#### What you should do:
Starting at the first line of the data below, retype every line up to and including the one containing "0 0 -12.1167".

#### Material for this task:
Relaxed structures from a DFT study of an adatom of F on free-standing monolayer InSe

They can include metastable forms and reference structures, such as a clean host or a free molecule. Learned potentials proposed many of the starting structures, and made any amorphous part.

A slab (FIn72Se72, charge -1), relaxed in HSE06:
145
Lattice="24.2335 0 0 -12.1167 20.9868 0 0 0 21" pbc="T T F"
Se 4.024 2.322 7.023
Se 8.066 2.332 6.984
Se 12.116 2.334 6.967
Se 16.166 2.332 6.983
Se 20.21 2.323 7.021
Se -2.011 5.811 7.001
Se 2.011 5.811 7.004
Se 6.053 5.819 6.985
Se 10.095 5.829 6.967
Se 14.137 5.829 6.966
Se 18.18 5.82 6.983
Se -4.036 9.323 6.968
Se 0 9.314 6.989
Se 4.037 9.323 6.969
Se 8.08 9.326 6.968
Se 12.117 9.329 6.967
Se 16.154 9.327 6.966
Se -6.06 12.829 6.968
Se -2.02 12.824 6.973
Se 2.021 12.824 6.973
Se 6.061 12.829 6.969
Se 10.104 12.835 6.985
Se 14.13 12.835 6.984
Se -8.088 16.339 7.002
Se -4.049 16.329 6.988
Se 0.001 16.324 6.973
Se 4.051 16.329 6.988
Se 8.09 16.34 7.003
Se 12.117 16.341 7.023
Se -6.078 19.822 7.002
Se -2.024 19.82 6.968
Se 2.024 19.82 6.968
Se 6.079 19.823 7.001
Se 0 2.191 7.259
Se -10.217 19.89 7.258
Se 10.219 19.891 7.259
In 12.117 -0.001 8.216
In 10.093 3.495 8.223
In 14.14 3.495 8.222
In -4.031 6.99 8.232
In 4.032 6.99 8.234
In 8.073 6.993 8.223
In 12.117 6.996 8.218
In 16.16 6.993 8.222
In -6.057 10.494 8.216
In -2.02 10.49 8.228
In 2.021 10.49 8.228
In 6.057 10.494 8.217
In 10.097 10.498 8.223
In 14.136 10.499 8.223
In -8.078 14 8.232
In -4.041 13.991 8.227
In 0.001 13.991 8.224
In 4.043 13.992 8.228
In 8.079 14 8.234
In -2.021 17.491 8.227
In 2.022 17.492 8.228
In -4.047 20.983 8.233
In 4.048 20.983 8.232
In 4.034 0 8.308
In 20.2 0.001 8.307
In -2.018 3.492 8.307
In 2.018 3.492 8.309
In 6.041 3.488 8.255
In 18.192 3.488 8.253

#### Exercise solution:
Relaxed structures from a DFT study of an adatom of F on free-standing monolayer InSe

They can include metastable forms and reference structures, such as a clean host or a free molecule. Learned potentials proposed many of the starting structures, and made any amorphous part.

A slab (FIn72Se72, charge -1), relaxed in HSE06:
145
Lattice="24.2335 0 0 -12.1167 20.9868 0 0 0 21" pbc="T T F"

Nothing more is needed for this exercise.